--- Work task ---
Print nothing except the lines of the listing below from the line with "tensile) [N/m] |" to the line with "A fitted model's guesses for real and hypothetical materials.", each exactly as written, both ends included.

--- Record set ---
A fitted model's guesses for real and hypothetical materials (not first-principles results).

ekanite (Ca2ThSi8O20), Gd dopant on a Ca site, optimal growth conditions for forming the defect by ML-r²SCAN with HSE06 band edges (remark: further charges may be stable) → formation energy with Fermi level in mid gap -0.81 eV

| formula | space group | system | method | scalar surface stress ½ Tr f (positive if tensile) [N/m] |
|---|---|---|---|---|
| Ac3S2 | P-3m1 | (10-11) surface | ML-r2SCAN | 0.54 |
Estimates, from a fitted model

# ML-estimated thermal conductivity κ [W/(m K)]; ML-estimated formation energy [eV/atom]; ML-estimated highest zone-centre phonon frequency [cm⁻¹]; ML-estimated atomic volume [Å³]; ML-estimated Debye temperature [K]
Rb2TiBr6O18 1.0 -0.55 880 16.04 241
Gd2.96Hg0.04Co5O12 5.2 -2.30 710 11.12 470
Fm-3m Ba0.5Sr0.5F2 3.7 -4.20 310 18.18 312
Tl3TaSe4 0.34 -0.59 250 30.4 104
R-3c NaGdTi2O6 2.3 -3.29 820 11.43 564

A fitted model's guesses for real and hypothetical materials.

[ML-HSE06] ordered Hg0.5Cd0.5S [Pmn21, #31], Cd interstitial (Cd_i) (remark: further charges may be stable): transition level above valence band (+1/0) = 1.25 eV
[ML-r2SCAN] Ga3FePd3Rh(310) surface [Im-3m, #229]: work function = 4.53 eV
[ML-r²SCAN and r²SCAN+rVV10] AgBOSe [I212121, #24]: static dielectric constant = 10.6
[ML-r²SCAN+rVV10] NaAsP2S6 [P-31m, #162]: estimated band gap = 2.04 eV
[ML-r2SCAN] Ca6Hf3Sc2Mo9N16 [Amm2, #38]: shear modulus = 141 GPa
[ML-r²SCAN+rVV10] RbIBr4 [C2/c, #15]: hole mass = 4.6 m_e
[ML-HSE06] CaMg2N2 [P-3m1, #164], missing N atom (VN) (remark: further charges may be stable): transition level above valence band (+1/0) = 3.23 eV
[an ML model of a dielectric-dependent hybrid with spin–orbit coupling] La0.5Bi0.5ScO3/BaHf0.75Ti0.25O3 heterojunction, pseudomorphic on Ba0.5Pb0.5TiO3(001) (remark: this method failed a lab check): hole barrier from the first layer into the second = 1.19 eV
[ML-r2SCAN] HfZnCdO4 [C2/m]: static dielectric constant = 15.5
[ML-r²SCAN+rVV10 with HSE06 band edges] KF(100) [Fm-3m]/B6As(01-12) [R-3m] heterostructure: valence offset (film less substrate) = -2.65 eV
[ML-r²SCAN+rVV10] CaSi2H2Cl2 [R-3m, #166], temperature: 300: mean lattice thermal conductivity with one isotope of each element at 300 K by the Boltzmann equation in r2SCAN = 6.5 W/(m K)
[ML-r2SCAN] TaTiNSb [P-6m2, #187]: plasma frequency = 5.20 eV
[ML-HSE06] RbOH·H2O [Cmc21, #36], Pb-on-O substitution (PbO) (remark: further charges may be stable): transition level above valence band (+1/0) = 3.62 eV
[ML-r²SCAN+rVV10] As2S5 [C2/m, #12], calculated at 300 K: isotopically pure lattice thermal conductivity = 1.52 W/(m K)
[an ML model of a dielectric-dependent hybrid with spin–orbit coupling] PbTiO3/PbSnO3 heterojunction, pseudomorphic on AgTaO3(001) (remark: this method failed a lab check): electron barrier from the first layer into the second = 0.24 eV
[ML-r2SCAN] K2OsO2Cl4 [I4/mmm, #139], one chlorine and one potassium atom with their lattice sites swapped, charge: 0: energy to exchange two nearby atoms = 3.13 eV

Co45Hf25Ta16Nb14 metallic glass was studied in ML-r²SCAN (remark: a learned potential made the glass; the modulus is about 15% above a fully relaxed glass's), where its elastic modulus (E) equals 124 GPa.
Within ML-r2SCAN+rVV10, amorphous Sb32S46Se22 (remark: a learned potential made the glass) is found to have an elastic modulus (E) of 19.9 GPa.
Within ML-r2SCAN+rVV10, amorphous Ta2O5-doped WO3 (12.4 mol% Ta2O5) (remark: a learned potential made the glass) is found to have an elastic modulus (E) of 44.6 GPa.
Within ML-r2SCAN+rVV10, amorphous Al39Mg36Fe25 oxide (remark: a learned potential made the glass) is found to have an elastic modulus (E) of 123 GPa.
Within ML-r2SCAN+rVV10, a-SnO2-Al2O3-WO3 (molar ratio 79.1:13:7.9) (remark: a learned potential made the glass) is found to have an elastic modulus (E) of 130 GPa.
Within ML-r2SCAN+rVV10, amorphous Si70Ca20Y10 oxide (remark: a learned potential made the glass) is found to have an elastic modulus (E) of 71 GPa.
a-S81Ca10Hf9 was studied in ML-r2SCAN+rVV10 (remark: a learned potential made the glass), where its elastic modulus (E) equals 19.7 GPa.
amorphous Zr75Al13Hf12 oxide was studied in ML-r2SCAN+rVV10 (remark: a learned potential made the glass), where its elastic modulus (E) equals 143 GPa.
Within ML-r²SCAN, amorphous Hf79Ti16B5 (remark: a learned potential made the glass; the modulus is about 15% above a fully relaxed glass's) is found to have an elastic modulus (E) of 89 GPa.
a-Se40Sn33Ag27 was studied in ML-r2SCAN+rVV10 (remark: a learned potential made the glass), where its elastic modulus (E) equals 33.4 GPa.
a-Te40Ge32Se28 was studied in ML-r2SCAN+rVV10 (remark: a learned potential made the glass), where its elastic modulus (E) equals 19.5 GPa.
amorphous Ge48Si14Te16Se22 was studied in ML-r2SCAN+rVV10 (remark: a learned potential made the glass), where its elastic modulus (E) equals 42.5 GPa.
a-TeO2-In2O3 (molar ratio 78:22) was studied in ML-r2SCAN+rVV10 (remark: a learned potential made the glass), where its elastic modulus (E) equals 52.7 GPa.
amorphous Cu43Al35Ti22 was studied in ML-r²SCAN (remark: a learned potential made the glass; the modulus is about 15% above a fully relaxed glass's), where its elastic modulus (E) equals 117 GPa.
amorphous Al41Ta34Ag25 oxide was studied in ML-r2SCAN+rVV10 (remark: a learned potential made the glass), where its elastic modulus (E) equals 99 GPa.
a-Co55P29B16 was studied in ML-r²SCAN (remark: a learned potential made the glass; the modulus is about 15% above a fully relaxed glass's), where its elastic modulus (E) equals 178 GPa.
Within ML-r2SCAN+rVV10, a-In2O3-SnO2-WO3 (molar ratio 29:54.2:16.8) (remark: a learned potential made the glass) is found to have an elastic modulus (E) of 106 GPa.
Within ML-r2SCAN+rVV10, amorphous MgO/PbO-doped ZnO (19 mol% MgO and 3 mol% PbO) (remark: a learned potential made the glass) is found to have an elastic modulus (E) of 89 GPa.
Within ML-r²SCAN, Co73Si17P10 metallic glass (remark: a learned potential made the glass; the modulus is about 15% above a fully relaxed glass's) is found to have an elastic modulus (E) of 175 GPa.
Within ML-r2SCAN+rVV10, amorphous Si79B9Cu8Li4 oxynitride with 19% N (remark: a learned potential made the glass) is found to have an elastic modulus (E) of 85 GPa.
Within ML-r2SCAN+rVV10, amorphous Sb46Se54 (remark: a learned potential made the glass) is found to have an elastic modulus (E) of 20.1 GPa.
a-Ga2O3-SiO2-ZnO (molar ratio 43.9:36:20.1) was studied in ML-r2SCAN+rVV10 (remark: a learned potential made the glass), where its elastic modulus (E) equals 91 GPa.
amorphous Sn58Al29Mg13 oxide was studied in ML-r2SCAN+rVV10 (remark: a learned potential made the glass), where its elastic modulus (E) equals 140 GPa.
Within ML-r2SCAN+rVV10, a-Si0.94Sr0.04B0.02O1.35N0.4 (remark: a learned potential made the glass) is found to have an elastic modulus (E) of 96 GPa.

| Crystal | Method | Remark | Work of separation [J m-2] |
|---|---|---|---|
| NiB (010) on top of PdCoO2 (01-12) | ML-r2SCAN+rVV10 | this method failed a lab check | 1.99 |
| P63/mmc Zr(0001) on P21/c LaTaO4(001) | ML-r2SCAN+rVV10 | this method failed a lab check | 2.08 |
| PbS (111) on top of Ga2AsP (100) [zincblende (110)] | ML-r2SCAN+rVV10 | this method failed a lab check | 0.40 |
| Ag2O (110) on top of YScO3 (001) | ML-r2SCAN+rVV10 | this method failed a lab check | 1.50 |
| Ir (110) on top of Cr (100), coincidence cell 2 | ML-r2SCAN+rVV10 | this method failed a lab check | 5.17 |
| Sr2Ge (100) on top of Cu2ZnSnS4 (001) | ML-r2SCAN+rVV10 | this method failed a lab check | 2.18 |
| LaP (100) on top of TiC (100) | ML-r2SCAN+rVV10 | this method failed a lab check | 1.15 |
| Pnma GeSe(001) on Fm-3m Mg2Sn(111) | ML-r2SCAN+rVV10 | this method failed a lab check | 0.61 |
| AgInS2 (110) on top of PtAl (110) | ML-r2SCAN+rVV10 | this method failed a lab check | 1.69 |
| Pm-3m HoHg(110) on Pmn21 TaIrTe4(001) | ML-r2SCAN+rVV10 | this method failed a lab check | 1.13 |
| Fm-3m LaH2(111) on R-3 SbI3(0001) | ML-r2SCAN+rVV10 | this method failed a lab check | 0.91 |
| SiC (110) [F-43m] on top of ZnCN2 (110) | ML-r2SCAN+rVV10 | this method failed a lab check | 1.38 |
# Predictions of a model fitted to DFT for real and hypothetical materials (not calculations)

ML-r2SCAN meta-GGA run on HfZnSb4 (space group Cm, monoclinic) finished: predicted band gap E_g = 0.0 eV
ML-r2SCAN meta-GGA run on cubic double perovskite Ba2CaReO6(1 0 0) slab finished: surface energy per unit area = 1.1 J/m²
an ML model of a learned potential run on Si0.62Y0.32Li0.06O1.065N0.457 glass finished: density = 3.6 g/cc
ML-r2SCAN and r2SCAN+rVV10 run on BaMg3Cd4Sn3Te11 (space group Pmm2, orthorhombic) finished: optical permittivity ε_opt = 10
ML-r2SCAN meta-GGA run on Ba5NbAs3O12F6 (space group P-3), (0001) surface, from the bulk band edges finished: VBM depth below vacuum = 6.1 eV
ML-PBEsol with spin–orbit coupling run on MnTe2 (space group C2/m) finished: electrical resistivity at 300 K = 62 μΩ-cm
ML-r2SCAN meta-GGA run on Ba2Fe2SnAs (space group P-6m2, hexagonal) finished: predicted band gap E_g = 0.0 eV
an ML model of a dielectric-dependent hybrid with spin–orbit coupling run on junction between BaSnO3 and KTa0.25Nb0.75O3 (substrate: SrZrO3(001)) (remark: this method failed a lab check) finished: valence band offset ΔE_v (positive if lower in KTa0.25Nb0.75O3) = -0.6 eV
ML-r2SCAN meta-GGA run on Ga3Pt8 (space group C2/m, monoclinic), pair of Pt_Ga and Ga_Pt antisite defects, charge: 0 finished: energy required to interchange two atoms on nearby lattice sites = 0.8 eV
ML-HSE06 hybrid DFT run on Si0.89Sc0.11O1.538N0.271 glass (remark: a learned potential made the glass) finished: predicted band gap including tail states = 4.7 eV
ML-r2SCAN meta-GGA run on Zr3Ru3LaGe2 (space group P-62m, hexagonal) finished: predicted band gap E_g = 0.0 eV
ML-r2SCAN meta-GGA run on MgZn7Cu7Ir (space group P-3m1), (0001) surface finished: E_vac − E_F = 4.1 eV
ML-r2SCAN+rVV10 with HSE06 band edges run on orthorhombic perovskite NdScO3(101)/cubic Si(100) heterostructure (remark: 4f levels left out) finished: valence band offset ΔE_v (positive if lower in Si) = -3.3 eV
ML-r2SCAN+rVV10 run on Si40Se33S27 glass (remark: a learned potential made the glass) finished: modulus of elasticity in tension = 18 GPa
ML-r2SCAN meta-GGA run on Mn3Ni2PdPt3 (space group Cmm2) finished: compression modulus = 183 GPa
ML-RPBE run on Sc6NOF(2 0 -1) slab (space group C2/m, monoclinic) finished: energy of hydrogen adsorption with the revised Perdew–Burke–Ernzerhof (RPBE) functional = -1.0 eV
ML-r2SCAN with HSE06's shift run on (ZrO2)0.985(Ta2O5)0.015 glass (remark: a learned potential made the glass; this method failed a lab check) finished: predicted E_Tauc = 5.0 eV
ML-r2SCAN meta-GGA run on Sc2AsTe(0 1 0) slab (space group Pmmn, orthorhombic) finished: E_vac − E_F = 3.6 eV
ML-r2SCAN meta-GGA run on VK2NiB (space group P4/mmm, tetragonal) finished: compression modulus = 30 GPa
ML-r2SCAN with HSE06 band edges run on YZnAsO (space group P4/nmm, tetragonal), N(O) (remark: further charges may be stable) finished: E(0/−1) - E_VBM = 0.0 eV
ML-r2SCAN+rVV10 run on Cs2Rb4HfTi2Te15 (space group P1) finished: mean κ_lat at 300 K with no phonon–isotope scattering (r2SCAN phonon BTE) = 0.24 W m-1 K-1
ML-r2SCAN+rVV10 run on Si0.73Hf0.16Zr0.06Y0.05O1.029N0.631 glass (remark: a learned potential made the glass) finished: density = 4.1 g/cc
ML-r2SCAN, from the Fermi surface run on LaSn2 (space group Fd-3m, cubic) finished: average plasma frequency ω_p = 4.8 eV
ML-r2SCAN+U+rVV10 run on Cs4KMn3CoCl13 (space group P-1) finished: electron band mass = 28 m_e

--- Completed exercise ---
| formula | space group | system | method | scalar surface stress ½ Tr f (positive if tensile) [N/m] |
|---|---|---|---|---|
| Ac3S2 | P-3m1 | (10-11) surface | ML-r2SCAN | 0.54 |
Estimates, from a fitted model

# ML-estimated thermal conductivity κ [W/(m K)]; ML-estimated formation energy [eV/atom]; ML-estimated highest zone-centre phonon frequency [cm⁻¹]; ML-estimated atomic volume [Å³]; ML-estimated Debye temperature [K]
Rb2TiBr6O18 1.0 -0.55 880 16.04 241
Gd2.96Hg0.04Co5O12 5.2 -2.30 710 11.12 470
Fm-3m Ba0.5Sr0.5F2 3.7 -4.20 310 18.18 312
Tl3TaSe4 0.34 -0.59 250 30.4 104
R-3c NaGdTi2O6 2.3 -3.29 820 11.43 564

A fitted model's guesses for real and hypothetical materials.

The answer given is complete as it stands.